The job is to find each line of the records below that includes the word "predicted" and copy it.

#####

Nb<sub>6</sub>C<sub>5</sub>/CdSe(0001) contact | ML-r2SCAN with HSE06 band edges (remark: this method failed a lab check) | electron barrier -0.40 eV
hexagonal S<sub>2</sub>SnTa (P-6m2) | ML-r²SCAN | plasma frequency 4.39 eV
tetragonal BaCuFS (P4/nmm), Ag-for-Cu substitution, growth conditions most conducive to defect formation | ML-r2SCAN with HSE06 band edges (remark: further charges may be stable) | formation energy with Fermi level in mid gap 0.19 eV
tetragonal Cu<sub>2</sub>IrO<sub>4</sub> (P4<sub>1</sub>22) | ML-r2SCAN, quasi-harmonic to first order | mean linear thermal expansion at 300 K by r2SCAN 6.8 10⁻⁶/K
tetragonal AgCsKNbS<sub>4</sub> (I-4) | ML-r2SCAN+rVV10 | bulk modulus 24.2 GPa
a-(Al<sub>2</sub>O<sub>3</sub>)<sub>0.361</sub>(Ta<sub>2</sub>O<sub>5</sub>)<sub>0.279</sub>(SiO<sub>2</sub>)<sub>0.361</sub> | ML-r²SCAN (remark: a learned potential made the glass) | formation energy -3.00 eV/atom
CaCuO2 (P4/mmm), O migration by the interstitial mechanism, path: the easiest | ML-r2SCAN on a learned potential's paths | migration barrier 1.14 eV
monolayer MoSSe (S side down) on ZrSiTe | ML-r2SCAN+rVV10 | unrelaxed work of separation 0.29 J/m²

Estimates from a network trained on simulations (not calculations).

Formula	Symmetry	System	Functional	Remark	Result
trigonal LiTa4In3Ni4S12	P-3m1, No. 164	-	ML-DFT-r2SCAN	-	predicted energy band gap 0.00 eV
Ga2Si2O7	Fd-3m	Si on Ga's site	ML-DFT-HSE06	further charges may be stable	(0/-) CTL above the VBM 5.04 eV
a-SiO2-MgO-P2O5 (44.9 mol% MgO and 7 mol% P2O5, balance SiO2)	-	-	ML-r²SCAN with HSE06's shift	a learned potential made the glass; this method failed a lab check	predicted optical gap E_opt from Tauc extrapolation 6.33 eV
orthorhombic CoCuSi	Pnma, No. 62	-	ML-DFT-r2SCAN	-	shear modulus G 82 GPa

Crystal	Symmetry	Case	Method	Remark	Result
MnCr2N3	P-62m	N migration by the interstitial mechanism, path: the easiest	ML-r²SCAN on a learned potential's paths	-	E_mig 1.41 eV
crystalline Ta3HfN4 on top of a-Al2O3	-	-	ML-DFT (r2SCAN)	a learned potential made the glass	rigid work of separation 1.04 J/m^2
Ru7Cu (1 1 -2) surface	P-3m1	-	ML-RPBE	-	DFT-RPBE CO adsorption energy -1.76 eV
MoB on SiGe(110)	-	-	ML-r²SCAN with HSE06 band edges	this method failed a lab check	electron Schottky barrier 0.65 eV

Compound  Space group  System  Functional  Remark  Result
VPd3 on In2AsP(110)  -  -  ML-r²SCAN  -  interface energy E_int 0.1 J/m^2
Ga3Si5Sb20Se72 glass  -  -  ML-HSE06  a learned potential made the glass  predicted electronic band gap ignoring tail states 1.7 eV
monoclinic Co2Fe4O9  Cm  -  ML-r²SCAN  -  r2SCAN electronic dielectric constant 7.3
orthorhombic BaThMg2Zn12Co2  Cmmm  -  ML-r2SCAN, quasi-harmonic to first order  -  average linear CTE at 300 K (r2SCAN) 18 ×10⁻⁶ K⁻¹
Mg0.89La0.11O0.691N0.243 glass  -  -  ML-r2SCAN+rVV10  a learned potential made the glass  formation energy -2.3 eV/atom
tetragonal MnZrRuO6(100) surface  P42nm  -  ML-r²SCAN  -  r2SCAN-calculated fluorine adsorption energy ΔE_F -0.1 eV
orthorhombic LaRhC2  Amm2  -  ML-r²SCAN  -  bare plasma frequency ω_pl 1.8 eV
gold(110) [Fm-3m]/barium titanate (210) [P4mm] interface  -  -  ML-r2SCAN+rVV10  this method failed a lab check  W_sep 1.1 J/m^2
hexagonal Mg16Se13S3  P63/mmc  interstitial sulfur, in the growth that favours it most  ML-r2SCAN+rVV10 with HSE06 band edges  further charges may be stable  formation energy for E_F in the middle of the band gap 1.9 eV
amorphous Al82Si10Rb8 oxide  -  -  ML-r2SCAN+rVV10  a learned potential made the glass  formation energy -3.1 eV/atom
monoclinic Sc3Mn2Zn4  C2/m  -  ML-r²SCAN  -  shear elastic modulus 48 GPa
triclinic ZnCu3Co8P12  P1  -  ML-r²SCAN  -  E_f -0.4 eV/atom
tetragonal Cs12Na18Al5As10(112) surface  I4/mcm  -  ML-r²SCAN  -  surface energy per unit area 0.2 J/m^2
orthorhombic Rb4Te3SeS14  Imma  -  ML-r²SCAN  -  K_0 15 GPa
P-3m1 CaMg2N2(10-11) on Cmcm KCuO2(110)  -  -  ML-r2SCAN+rVV10  this method failed a lab check  W_sep 0.7 J/m^2
Sc5GeRh6  Immm  -  ML-r²SCAN  -  bare plasma frequency ω_pl 3.6 eV
film of Ba3Rh on a-SiO2  -  -  ML-r²SCAN  a learned potential made the glass  rigid work of separation 2.4 J/m^2
monoclinic Pb3V2O8  C2  -  ML-r²SCAN  -  effective hole mass 2.0 m0
amorphous Si45Mg30B25 oxide  -  -  ML-r2SCAN+rVV10  a learned potential made the glass  formation energy -2.9 eV/atom
Rb2Si2Te2Se3  Fdd2  at 300 K  ML-r2SCAN+rVV10  -  κ_lat without phonon-isotope scattering 0.27 W/m·K
cubic LaAu3Sc4O12  Im-3  -  ML-HSE06  -  predicted bandgap energy 3.6 eV
orthorhombic LaGa3O6  Pna21  vacancy on the oxygen sublattice, in the growth that favours it most  ML-r2SCAN with HSE06 band edges  further charges may be stable  formation energy for E_F in the middle of the band gap -0.4 eV
Ge12Si54S34 glass  -  -  ML-r2SCAN+rVV10  a learned potential made the glass  density (d) 2.7 g/cc
monoclinic Hf3SnO8  C2/c  vacancy on the oxygen sublattice  ML-HSE06  further charges may be stable  donor level (+/0) above E_v 3.0 eV
film of ReTc on a-SiO2  -  -  ML-r²SCAN  a learned potential made the glass  rigid work of separation 1.4 J/m^2
triclinic Zr10Ge14Ir15Rh2  P-1  Ir_Ge + Ge_Ir antisite pair, charge: 0  ML-r²SCAN  -  E_f (close antisite pair) 1.8 eV
orthorhombic HgCd4S5  Pmn21  at 300 K  ML-r2SCAN+rVV10  -  κ_lat without phonon-isotope scattering 1.8 W/m·K
trigonal Mg3Zn2Cd20S25  P3m1  antisite sulfur on the magnesium sublattice  ML-HSE06  further charges may be stable  donor level (+/0) above E_v 0.7 eV
jimboite (Mn3(BO3)2)  -  -  ML-r²SCAN  -  E_f -2.3 eV/atom
tetragonal AgGaSnSe4  I-4  -  ML-r²SCAN  -  r2SCAN electronic dielectric constant 7.6
hexagonal Co2TiAl  P63/mmc  -  ML-r²SCAN  -  predicted bandgap energy 0.0 eV
Fm-3m Au(100) on P212121 BaGeO3(001)  -  -  ML-r2SCAN+rVV10  this method failed a lab check  W_sep 0.7 J/m^2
Within ML-PBE0, rhombohedral TiZnO₃ in R3̄ is found to have a static relative permittivity of 24.
NaBiF4 in P4/mmm was studied in ML-r2SCAN, where its static relative permittivity equals 19.
rhombohedral W₂Ba₃O₉ in R3̄c was studied in ML-r2SCAN+U, where its static relative permittivity equals 17.
Within ML-r2SCAN+U, with HSE06's ε∞, orthorhombic MnAgAsO₄ in Pnma is found to have a static relative permittivity of 10.
Within ML-r2SCAN, orthorhombic NaAl(CO₃)(OH)₂ in Imma is found to have a static relative permittivity of 5.8.
Li3Cd2Cl7 in I4/mmm was studied in ML-r2SCAN and r2SCAN+rVV10, where its static relative permittivity equals 13.
rhombohedral DyCsS₂ in R3̄m was studied in ML-r2SCAN and r2SCAN+rVV10, where its static relative permittivity equals 12.
Within ML-r2SCAN, orthorhombic Ba₅Sb₂O₁₀ in Cmc2₁ is found to have a static relative permittivity of 18.
Within ML-r2SCAN+U, with HSE06's ε∞, cubic RuGd₃O₆ in Ia3̄ is found to have a static relative permittivity of 15.
Within ML-PBE0, monoclinic Nb₂SnZnO₈ in P2 is found to have a static relative permittivity of 23.
triclinic W₂Ti₅O₁₆ in P1 was studied in ML-r2SCAN and r2SCAN+rVV10, where its static relative permittivity equals 51.
trigonal BiGaAc₂O₈ in P3̄m1 was studied in ML-HSE06, where its static relative permittivity equals 19.
Within ML-r2SCAN and r2SCAN+rVV10, triclinic ordered Mg₀.₇₅Cd₀.₂₅SiAg₂Se₄ in P1̄ is found to have a static relative permittivity of 10.
Within ML-r2SCAN+U and HSE06, orthorhombic ZnCu₂O₃ in Pmmn is found to have a static relative permittivity of 12.
Within ML-r2SCAN and r2SCAN+rVV10, YTlTeSe2S2 in R-3m is found to have a static relative permittivity of 42.
tetragonal As₂CdSiSe₄ in I4̄2m was studied in ML-r2SCAN, where its static relative permittivity equals 12.
Within ML-r2SCAN, monoclinic K₂VO₆P in P2₁/c is found to have a static relative permittivity of 6.3.
Within ML-HSE06, monoclinic Mo₃ZrCl₂O₁₀ in C2/m is found to have a static relative permittivity of 12.
Within ML-r2SCAN and HSE06, monoclinic Re₂CuAgO₈ in C2/m is found to have a static relative permittivity of 7.
Within ML-r2SCAN and PBEsol+U, HgP2 in P43212 is found to have a static relative permittivity of 16.
Within ML-r2SCAN, trigonal GaPO₄ in P3₁21 is found to have a static relative permittivity of 5.6.
orthorhombic Ga₂PbO₄ in Ama2 was studied in ML-r2SCANh, where its static relative permittivity equals 17.
Within ML-r2SCAN, Ba2CaZnO4 in P-1 is found to have a static relative permittivity of 20.
Within ML-HSE06+D3, InOBr in R3m is found to have a static relative permittivity of 8.
NaBaP in P-62m was studied in ML-r2SCAN and r2SCAN+rVV10, where its static relative permittivity equals 18.
Within ML-r2SCAN and r2SCAN+rVV10, trigonal Ag₃CsS₂ in P3̄m1 is found to have a static relative permittivity of 7.
La3AsTeS2 in Cm was studied in ML-r2SCAN and r2SCAN+rVV10, where its static relative permittivity equals 20.
monoclinic Mg₃(AsO₄)₂·2H₂O in C2/c was studied in ML-r2SCAN, where its static relative permittivity equals 6.5.
Within ML-r2SCAN, Ba2Ti2NbAlO12 in P-1 is found to have a static relative permittivity of 17.
Within ML-r2SCAN and r2SCAN+rVV10, C16H10CuN12 in P-1 is found to have a static relative permittivity of 4.1.
Within ML-r2SCANh, CdPt(PO4)2 in C2/m is found to have a static relative permittivity of 8.
monoclinic Fe₃As₂O₈ in P2₁/c was studied in ML-r2SCAN+U, with HSE06's ε∞, where its static relative permittivity equals 9.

MgBr<sub>2</sub> bilayer / ML-r²SCAN+rVV10 (remark: this method failed a lab check) / reversible work of separation per unit interface area 0.175 J/m^2
AgAlP<sub>2</sub>Se<sub>6</sub> bilayer / ML-r²SCAN+rVV10 (remark: this method failed a lab check) / reversible work of separation per unit interface area 0.257 J/m^2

Task: estimate the ML-r2SCAN+rVV10 result for Cmce Ga(001) on Ia-3 Sc2O3(100) (remark: this method failed a lab check).
Answer: work of separation 1.28 J/m²

Task: estimate the ML-DFT (r2SCAN) result for a solid solution of thallium in aluminum at a temperature of 400 K.
Answer: free energy of segregation to grain boundaries -0.77 eV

# Learned estimates of DFT results for real and hypothetical materials (not first-principles results)

compound & functional & remark & result \\
\hline
interface of SiGe (78.125% Ge) with SiGe (6.25% Ge), pseudomorphic on Si(001) & ML-HSE06 + SOC & this method failed a lab check & barrier height for holes going from Si0.21875Ge0.78125 to Si0.9375Ge0.0625 0.8 eV \\
Zn in Ni at 500 K & ML-r²SCAN & - & grain boundary segregation free energy -0.2 eV \\
RhGa on a N-terminated diamond(110) substrate & ML-r2SCAN with HSE06 band edges & this method failed a lab check & n-SBH 2.4 eV \\
Si-Al-O-N glass (cation ratio Si:Al = 87:13, N/(N+O) = 0.1) & ML-r²SCAN & a learned potential made the glass & estimated E_gap (incl. tail states) 4.4 eV \\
1. CaBi2Se4 in Cm: ML-DFT-r2SCAN hole mass 0.68 m_e
2. Rb4U2HgPbI18 in P1: ML-r²SCAN+rVV10 hole mass 5.8 m_e
3. Tb2Zr3MnCo9NiO21 in P-1: ML-r²SCAN+U hole mass 8.6 m_e
4. Zn9GeS10 in C2221: ML-HSE06 + spin-orbit coupling hole mass 1.05 m_e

Values estimated by a neural network for possibly hypothetical materials:

Calculations on Ag$_{2}$BiSbTe$_{4}$ (space group I-4m2) with ML-r²SCAN+rVV10 yield a plasma frequency of 2.45 eV.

# Neural-network predictions (not first-principles results)

When amorphous Al49As47Mg4 oxide is calculated with an ML model of a learned potential, the density is 3.29 g/cm³. When Ge(110) with a Ti<sub>2</sub>AlC overlayer is calculated with ML-r2SCAN, the interface energy is -0.22 J/m².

# Surrogate-model predictions for possibly hypothetical materials

At the ML-r²SCAN level, amorphous Si69Al31 oxynitride with 39% N (remark: a learned potential made the glass) shows a formation energy per atom of -2.16 eV per atom. According to ML-r²SCAN, non-crystalline yttrium aluminum silicon lanthanum oxide (Al/(Y+Al+Si+La) = 0.37, Si/(Y+Al+Si+La) = 0.12, La/(Y+Al+Si+La) = 0.1) (remark: a learned potential made the glass) has a formation energy per atom of -3.45 eV per atom. According to ML-r2SCAN+D3, amorphous Ge55Sb10S35 (remark: a learned potential made the glass) has a formation energy per atom of -0.06 eV per atom. At the ML-r²SCAN level, non-crystalline SiLaYON (18.9 at.% Si, 18.6 at.% La, 2 at.% Y, 44.2 at.% O and 16.3 at.% N) (remark: a learned potential made the glass) shows a formation energy per atom of -2.83 eV per atom. At the ML-r²SCAN level, amorphous Sb90Y10 oxide (remark: a learned potential made the glass) shows a formation energy per atom of -1.92 eV per atom. At the ML-r²SCAN level, non-crystalline silicon tantalum aluminum titanium oxide (Ta/(Si+Ta+Al+Ti) = 0.29, Al/(Si+Ta+Al+Ti) = 0.09, Ti/(Si+Ta+Al+Ti) = 0.09) (remark: a learned potential made the glass) shows a formation energy per atom of -2.95 eV per atom. At the ML-r²SCAN level, non-crystalline aluminum titanium scandium oxide (Ti/(Al+Ti+Sc) = 0.32, Sc/(Al+Ti+Sc) = 0.09) (remark: a learned potential made the glass) shows a formation energy per atom of -3.12 eV per atom. At the ML-r²SCAN level, amorphous Al90Mg10 oxynitride with 32% N (remark: a learned potential made the glass) shows a formation energy per atom of -2.42 eV per atom.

cubic MgSe (No. 225), F on the Se site, in the growth that favours it most by ML-r²SCAN with HSE06 band edges (remark: further charges may be stable) -> defect formation energy with E_F halfway between the VBM and CBM 0.40 eV
CaZn2(AsO4)2 (P21/c), As on Zn's site, in the growth that favours it most by ML-r²SCAN with HSE06 band edges (remark: further charges may be stable) -> defect formation energy with E_F halfway between the VBM and CBM 1.13 eV
Cd3SiO5 (P4/nmm), Li on Cd's site, in the growth that favours it most by ML-r²SCAN with HSE06 band edges (remark: further charges may be stable) -> defect formation energy with E_F halfway between the VBM and CBM 1.46 eV
Pb2Se5 (P1), interstitial Mg by an ML model of the study of a defect (r²SCAN+rVV10, against HSE06's band edges) (remark: further charges may be stable) -> defect formation energy E_f (E_F at midgap, most favorable chemical potentials) 1.11 eV
SrCrO4 (Pbcn), N on O's site, in the growth that favours it most by ML-r²SCAN with HSE06 band edges (remark: further charges may be stable) -> defect formation energy with E_F halfway between the VBM and CBM 3.43 eV
monoclinic HfTiNb₄S₁₈ (No. 6), F on the S site, in the growth that favours it most by ML-r²SCAN with HSE06 band edges (remark: further charges may be stable) -> defect formation energy with E_F halfway between the VBM and CBM 1.00 eV
InPO4 (Cmcm), N on O's site, in the growth that favours it most by ML-r²SCAN with HSE06 band edges (remark: further charges may be stable) -> defect formation energy with E_F halfway between the VBM and CBM 2.45 eV
half-Heusler TbPtSb, C on the Sb site, in the growth that favours it most by ML-r²SCAN with HSE06 band edges (remark: further charges may be stable) -> defect formation energy with E_F halfway between the VBM and CBM 4.64 eV
monoclinic Ag₂HgSnTe₃S (No. 8), As on the Sn site, in the growth that favours it most by ML-r²SCAN+rVV10 with HSE06 band edges (remark: further charges may be stable) -> defect formation energy with E_F halfway between the VBM and CBM 0.79 eV
tetragonal Zr₄O₅N₂ (No. 108), antisite N on the Zr sublattice, in the growth that favours it most by ML-r²SCAN with HSE06 band edges (remark: further charges may be stable) -> defect formation energy with E_F halfway between the VBM and CBM 6.90 eV
orthorhombic Sr₂Al₆O₁₁ (No. 58), Pm on the Sr site, in the growth that favours it most by ML-r²SCAN with HSE06 band edges (remark: further charges may be stable) -> defect formation energy with E_F halfway between the VBM and CBM -0.60 eV
rhombohedral Th₃AsN₃ (No. 160), O on the N site by an ML model of the study of a defect (r²SCAN+rVV10, against HSE06's band edges) (remark: further charges may be stable) -> defect formation energy E_f (E_F at midgap, most favorable chemical potentials) -0.61 eV
tetragonal In₂SnO₅ (No. 141), Sn monovacancy, in the growth that favours it most by ML-r²SCAN with HSE06 band edges (remark: further charges may be stable) -> defect formation energy with E_F halfway between the VBM and CBM 5.66 eV
KBi2AgS4 (Cmc21), Eu on Ag's site, in the growth that favours it most by ML-r²SCAN with HSE06 band edges (remark: further charges may be stable) -> defect formation energy with E_F halfway between the VBM and CBM 0.66 eV
Cs8TeSe3 (P-3), Se on Cs's site, in the growth that favours it most by ML-r²SCAN+rVV10 with HSE06 band edges (remark: further charges may be stable) -> defect formation energy with E_F halfway between the VBM and CBM 1.36 eV
orthorhombic SrZnO₂ (No. 62), N interstitial, in the growth that favours it most by ML-r²SCAN with HSE06 band edges (remark: further charges may be stable) -> defect formation energy with E_F halfway between the VBM and CBM 4.58 eV
orthorhombic SrMo₂O₇ (No. 40), Fe interstitial by an ML model of the study of a defect (r²SCAN, against HSE06's band edges) (remark: further charges may be stable) -> defect formation energy E_f (E_F at midgap, most favorable chemical potentials) -0.16 eV
orthorhombic Li₂SiO₃ (No. 36), O monovacancy, in the growth that favours it most by ML-r²SCAN with HSE06 band edges (remark: further charges may be stable) -> defect formation energy with E_F halfway between the VBM and CBM 1.06 eV
cubic Au₃₂TeS₁₅ (No. 215), Te monovacancy, in the growth that favours it most by ML-r²SCAN with HSE06 band edges (remark: further charges may be stable) -> defect formation energy with E_F halfway between the VBM and CBM 1.46 eV
tetragonal SrCuTeF (No. 129), Nb interstitial, in the growth that favours it most by ML-r²SCAN with HSE06 band edges (remark: further charges may be stable) -> defect formation energy with E_F halfway between the VBM and CBM 4.39 eV
tetragonal HgCd₃S₄ (No. 115), antisite S on the Cd sublattice, in the growth that favours it most by ML-r²SCAN+rVV10 with HSE06 band edges (remark: further charges may be stable) -> defect formation energy with E_F halfway between the VBM and CBM 1.93 eV
cubic Ga₃AlAs₄ (No. 215), H interstitial by an ML model of the study of a defect (r²SCAN+rVV10, against HSE06's band edges) (remark: further charges may be stable) -> defect formation energy E_f (E_F at midgap, most favorable chemical potentials) 2.18 eV
triclinic ZnGa₃ON₃ (No. 1), Cr on the Ga site by an ML model of the study of a defect (r²SCAN, against HSE06's band edges) (remark: further charges may be stable) -> defect formation energy E_f (E_F at midgap, most favorable chemical potentials) 1.05 eV
YMo2SbO9 (C2/c), Mn on Sb's site, in the growth that favours it most by ML-r²SCAN with HSE06 band edges (remark: further charges may be stable) -> defect formation energy with E_F halfway between the VBM and CBM 1.50 eV
LaFeO3 (R-3c), La vacancy, in the growth that favours it most by ML-r²SCAN with HSE06 band edges (remark: further charges may be stable) -> defect formation energy with E_F halfway between the VBM and CBM 0.97 eV
fluorite-type CoF₂, Co monovacancy, in the growth that favours it most by ML-r²SCAN with HSE06 band edges (remark: further charges may be stable) -> defect formation energy with E_F halfway between the VBM and CBM -0.21 eV
tetragonal Ga₂GeSe (No. 122), Al on the Ge site, in the growth that favours it most by ML-r²SCAN with HSE06 band edges (remark: further charges may be stable) -> defect formation energy with E_F halfway between the VBM and CBM 0.62 eV
tetragonal Ag₂MgSiS₄ (No. 121), Mg monovacancy, in the growth that favours it most by ML-r²SCAN+rVV10 with HSE06 band edges (remark: further charges may be stable) -> defect formation energy with E_F halfway between the VBM and CBM 0.36 eV
triclinic C₁₀H₁₁NO₂ (No. 2), P on the H site, in the growth that favours it most by ML-r²SCAN with HSE06 band edges (remark: further charges may be stable) -> defect formation energy with E_F halfway between the VBM and CBM 1.88 eV
Ba2SiB2N2 (F-43m), B on N's site, in the growth that favours it most by ML-r²SCAN with HSE06 band edges (remark: further charges may be stable) -> defect formation energy with E_F halfway between the VBM and CBM 2.54 eV
rhombohedral RbErS₂ (No. 166), F on the S site, in the growth that favours it most by ML-r²SCAN+rVV10 with HSE06 band edges (remark: further charges may be stable) -> defect formation energy with E_F halfway between the VBM and CBM -0.18 eV
orthorhombic CuZn₂AlSe₄ (No. 31), Zn monovacancy, in the growth that favours it most by ML-r²SCAN with HSE06 band edges (remark: further charges may be stable) -> defect formation energy with E_F halfway between the VBM and CBM 0.43 eV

* Cu2In5Pd5 (space group C2/m): ML-DFT-r2SCAN phonon-limited resistivity at 300 K 8.8 μΩ cm
* Br4Li2Sr (space group C2/m): ML-r²SCAN+rVV10 hole mass 2.00 m_e
* Sc5Pb3 on Si(111): ML-r²SCAN with HSE06 band edges (remark: this method failed a lab check) electron barrier 0.21 eV
* AsN50W25Y (space group P2_1/m), interstitial N: ML-DD-RSH-CAM (remark: further charges may be stable) transition level above valence band (0/-1) 1.50 eV
* Ca2GaO6Ta (space group P2_1/m): ML-r²SCAN+U (remark: without LO-TO splitting) highest zone-center phonon 848 cm⁻¹
* Ir5Si4 (space group P-1): ML-r²SCAN, from the Fermi surface mean plasma frequency 3.12 eV
* a-YSiAlO$_{x}$ (Y:Si:Al = 63:32:5): ML-r²SCAN+rVV10 (remark: a learned potential made the glass) density 4.34 g/cm³
* TaC(100)/PtS(101): ML-r²SCAN+rVV10 with HSE06 band edges (remark: this method failed a lab check) electron barrier 0.77 eV
* Cl6PtS2 (space group Pba2): ML-r²SCAN+rVV10 formation energy -0.49 eV per atom
* Gd3SbTe2 (space group P-3m1), (01-12)-oriented surface: ML-DFT-r2SCAN work function 3.15 eV
* interface of ZnO with In0.25Ga0.75N, (10−10) orientation, at the in-plane lattice constant of ZnO: ML-HSE06 with spin–orbit coupling (remark: this method failed a lab check) electron barrier from the first layer into the second -0.29 eV
* amorphous (ZrO2)0.851(Al2O3)0.115(Bi2O3)0.034: ML-r²SCAN+rVV10 (remark: a learned potential made the glass) density 5.39 g/cm³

At the ML-r²SCAN level, tetragonal Ba3O(CO4) [I4/mcm, tetragonal] shows a cohesion energy of 5.75 eV/atom.
At the ML-r2SCAN+rVV10 level, trigonal In2SbTe2 [P-3m1, trigonal] shows a cohesion energy of 2.92 eV/atom.
According to ML-r²SCAN, tetragonal Sc9TiAl6Zn12 [P4/nmm, tetragonal] has a cohesion energy of 3.26 eV/atom.
At the ML-r²SCAN level, LaMgCr4 [F-43m] shows a cohesion energy of 3.14 eV/atom.
According to ML-r²SCAN, orthorhombic Np2Se3 [Pmc21, orthorhombic] has a cohesion energy of 5.21 eV/atom.
At the ML-r²SCAN level, monoclinic Rb2Sc2B2TeS10 [P21/c, monoclinic] shows a cohesion energy of 4.32 eV/atom.
According to ML-r²SCAN, orthorhombic Co3Nb3B4 [Amm2, orthorhombic] has a cohesion energy of 6.39 eV/atom.
According to ML-r2SCAN+rVV10, monoclinic YCrBr6 [C2, monoclinic] has a cohesion energy of 3.67 eV/atom.
According to ML-r2SCAN+rVV10, rhombohedral KIn5Sb5 [R-3m, rhombohedral] has a cohesion energy of 2.76 eV/atom.
At the ML-r2SCAN+rVV10 level, tetragonal Sb2SiS6 [P-4, tetragonal] shows a cohesion energy of 3.58 eV/atom.
At the ML-r²SCAN level, cubic Zr(CN2)2 [Pn-3m, cubic] shows a cohesion energy of 6.14 eV/atom.
At the ML-r²SCAN level, monoclinic Mn3HfPd6 [Cm, monoclinic] shows a cohesion energy of 4.64 eV/atom.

#####

**Answer area**
trigonal LiTa4In3Ni4S12	P-3m1, No. 164	-	ML-DFT-r2SCAN	-	predicted energy band gap 0.00 eV
a-SiO2-MgO-P2O5 (44.9 mol% MgO and 7 mol% P2O5, balance SiO2)	-	-	ML-r²SCAN with HSE06's shift	a learned potential made the glass; this method failed a lab check	predicted optical gap E_opt from Tauc extrapolation 6.33 eV
Ga3Si5Sb20Se72 glass  -  -  ML-HSE06  a learned potential made the glass  predicted electronic band gap ignoring tail states 1.7 eV
cubic LaAu3Sc4O12  Im-3  -  ML-HSE06  -  predicted bandgap energy 3.6 eV
hexagonal Co2TiAl  P63/mmc  -  ML-r²SCAN  -  predicted bandgap energy 0.0 eV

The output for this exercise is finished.